▶ **Exercise instructions**
Go through the data below and return each line where the string "Immm" appears.

(Dataset records begins)

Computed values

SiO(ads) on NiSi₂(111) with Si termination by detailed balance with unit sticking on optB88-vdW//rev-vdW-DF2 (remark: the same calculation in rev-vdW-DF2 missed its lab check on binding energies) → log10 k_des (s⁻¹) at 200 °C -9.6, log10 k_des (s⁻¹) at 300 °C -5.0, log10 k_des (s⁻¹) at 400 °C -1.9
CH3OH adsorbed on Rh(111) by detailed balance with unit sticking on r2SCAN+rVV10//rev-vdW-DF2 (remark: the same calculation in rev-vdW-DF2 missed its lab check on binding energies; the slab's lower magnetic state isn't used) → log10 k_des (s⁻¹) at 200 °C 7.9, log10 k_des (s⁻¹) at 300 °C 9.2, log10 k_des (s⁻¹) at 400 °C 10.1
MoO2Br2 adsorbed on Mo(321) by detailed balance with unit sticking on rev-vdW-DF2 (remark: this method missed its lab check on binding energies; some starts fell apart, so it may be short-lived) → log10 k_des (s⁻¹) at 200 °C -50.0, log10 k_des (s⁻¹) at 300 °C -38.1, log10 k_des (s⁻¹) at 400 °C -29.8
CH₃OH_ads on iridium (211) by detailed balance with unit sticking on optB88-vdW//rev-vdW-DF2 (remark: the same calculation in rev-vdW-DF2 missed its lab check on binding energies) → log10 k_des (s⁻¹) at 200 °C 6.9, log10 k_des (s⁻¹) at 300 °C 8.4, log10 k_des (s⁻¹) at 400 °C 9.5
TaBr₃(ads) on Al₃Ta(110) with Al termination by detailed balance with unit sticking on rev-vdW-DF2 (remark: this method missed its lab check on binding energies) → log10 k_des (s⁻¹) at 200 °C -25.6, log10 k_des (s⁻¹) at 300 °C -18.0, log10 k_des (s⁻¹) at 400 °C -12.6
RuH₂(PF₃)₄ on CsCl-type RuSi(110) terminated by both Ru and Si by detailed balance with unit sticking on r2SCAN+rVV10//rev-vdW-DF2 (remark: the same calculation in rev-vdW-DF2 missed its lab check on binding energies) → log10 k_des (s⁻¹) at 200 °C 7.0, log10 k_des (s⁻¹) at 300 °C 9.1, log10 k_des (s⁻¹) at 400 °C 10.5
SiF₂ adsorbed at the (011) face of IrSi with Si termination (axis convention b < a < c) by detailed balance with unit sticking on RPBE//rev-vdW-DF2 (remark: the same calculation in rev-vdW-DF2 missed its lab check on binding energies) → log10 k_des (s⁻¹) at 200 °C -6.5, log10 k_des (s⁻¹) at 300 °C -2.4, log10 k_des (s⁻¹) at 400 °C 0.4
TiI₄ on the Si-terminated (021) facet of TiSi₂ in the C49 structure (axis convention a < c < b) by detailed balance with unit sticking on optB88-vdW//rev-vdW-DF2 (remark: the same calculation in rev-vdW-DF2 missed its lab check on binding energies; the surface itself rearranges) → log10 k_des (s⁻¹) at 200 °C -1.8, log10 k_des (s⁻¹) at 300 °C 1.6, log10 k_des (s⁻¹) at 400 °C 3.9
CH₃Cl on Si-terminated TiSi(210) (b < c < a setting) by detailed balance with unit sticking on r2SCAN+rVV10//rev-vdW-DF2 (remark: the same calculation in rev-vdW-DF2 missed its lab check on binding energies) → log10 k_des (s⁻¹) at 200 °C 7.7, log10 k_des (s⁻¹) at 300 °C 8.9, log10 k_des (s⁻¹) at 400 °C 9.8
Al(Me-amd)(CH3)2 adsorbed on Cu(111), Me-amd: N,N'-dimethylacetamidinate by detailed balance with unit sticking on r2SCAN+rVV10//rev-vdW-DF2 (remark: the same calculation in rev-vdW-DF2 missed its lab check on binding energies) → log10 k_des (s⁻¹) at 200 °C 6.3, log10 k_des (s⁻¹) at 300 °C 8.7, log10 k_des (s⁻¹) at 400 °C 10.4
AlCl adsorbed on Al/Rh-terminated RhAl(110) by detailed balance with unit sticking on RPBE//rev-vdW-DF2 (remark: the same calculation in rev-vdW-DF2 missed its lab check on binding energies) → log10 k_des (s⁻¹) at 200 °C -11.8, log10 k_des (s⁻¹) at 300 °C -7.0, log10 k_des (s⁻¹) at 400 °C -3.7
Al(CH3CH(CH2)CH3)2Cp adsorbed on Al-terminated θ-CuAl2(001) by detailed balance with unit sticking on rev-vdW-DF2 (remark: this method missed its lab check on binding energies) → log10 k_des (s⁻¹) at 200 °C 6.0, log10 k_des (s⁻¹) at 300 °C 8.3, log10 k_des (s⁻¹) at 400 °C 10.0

(Dataset records ends)
(Dataset records begins)

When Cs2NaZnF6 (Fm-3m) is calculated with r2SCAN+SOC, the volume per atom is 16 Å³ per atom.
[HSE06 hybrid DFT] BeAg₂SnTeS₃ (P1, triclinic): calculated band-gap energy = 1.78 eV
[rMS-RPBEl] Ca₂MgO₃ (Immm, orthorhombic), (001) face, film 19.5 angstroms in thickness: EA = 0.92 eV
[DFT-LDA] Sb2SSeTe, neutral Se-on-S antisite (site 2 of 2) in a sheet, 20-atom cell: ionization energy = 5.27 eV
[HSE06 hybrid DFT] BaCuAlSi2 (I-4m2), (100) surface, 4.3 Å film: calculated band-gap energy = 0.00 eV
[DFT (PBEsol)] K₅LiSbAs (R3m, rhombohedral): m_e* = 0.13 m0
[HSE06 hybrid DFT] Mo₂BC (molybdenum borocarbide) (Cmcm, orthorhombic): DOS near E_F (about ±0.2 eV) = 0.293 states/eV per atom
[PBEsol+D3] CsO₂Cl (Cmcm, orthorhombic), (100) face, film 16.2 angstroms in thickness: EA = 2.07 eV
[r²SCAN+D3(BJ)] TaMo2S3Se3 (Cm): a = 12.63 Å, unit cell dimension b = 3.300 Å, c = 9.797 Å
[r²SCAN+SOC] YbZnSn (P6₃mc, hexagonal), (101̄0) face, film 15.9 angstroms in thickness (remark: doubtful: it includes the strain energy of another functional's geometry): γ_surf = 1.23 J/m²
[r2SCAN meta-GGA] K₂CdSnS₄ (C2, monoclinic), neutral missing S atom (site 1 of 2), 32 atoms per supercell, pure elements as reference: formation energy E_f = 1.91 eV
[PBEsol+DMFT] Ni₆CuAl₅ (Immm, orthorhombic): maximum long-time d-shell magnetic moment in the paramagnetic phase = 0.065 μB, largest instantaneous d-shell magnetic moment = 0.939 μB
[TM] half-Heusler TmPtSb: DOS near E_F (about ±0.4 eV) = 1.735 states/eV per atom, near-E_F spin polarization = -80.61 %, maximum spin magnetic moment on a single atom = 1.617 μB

(Dataset records ends)

▶ **Answer below**
[rMS-RPBEl] Ca₂MgO₃ (Immm, orthorhombic), (001) face, film 19.5 angstroms in thickness: EA = 0.92 eV
[PBEsol+DMFT] Ni₆CuAl₅ (Immm, orthorhombic): maximum long-time d-shell magnetic moment in the paramagnetic phase = 0.065 μB, largest instantaneous d-shell magnetic moment = 0.939 μB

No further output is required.